- WHAT YOU SHOULD DO -
Please return, with no alterations, the lines below from the very first through the one that contains "MS2 gives PtNiGe".

Items from a dataset
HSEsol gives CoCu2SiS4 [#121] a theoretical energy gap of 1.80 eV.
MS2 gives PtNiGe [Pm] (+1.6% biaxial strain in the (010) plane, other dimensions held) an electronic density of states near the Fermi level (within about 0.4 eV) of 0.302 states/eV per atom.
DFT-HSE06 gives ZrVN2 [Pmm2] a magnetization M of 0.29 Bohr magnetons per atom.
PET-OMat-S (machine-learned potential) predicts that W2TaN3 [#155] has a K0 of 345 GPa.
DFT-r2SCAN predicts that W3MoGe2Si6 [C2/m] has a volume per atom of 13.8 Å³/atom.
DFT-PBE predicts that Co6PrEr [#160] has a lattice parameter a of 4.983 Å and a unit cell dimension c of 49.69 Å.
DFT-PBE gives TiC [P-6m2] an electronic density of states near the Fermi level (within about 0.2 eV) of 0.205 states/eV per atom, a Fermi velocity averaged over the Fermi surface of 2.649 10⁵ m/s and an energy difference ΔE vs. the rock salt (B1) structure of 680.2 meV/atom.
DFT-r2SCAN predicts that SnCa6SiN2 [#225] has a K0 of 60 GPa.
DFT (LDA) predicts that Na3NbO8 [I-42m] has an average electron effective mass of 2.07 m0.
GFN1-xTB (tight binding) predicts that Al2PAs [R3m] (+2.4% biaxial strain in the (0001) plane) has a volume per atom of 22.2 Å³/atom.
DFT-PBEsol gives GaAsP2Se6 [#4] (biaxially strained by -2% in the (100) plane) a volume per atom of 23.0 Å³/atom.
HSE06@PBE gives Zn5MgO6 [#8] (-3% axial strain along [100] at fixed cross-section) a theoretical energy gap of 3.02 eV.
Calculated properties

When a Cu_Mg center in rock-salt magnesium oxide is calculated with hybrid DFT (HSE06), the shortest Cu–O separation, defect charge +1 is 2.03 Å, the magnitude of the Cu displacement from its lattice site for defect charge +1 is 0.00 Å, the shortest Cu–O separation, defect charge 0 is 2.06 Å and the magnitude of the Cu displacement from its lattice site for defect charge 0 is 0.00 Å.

- EXERCISE OUTPUT -
HSEsol gives CoCu2SiS4 [#121] a theoretical energy gap of 1.80 eV.
MS2 gives PtNiGe [Pm] (+1.6% biaxial strain in the (010) plane, other dimensions held) an electronic density of states near the Fermi level (within about 0.4 eV) of 0.302 states/eV per atom.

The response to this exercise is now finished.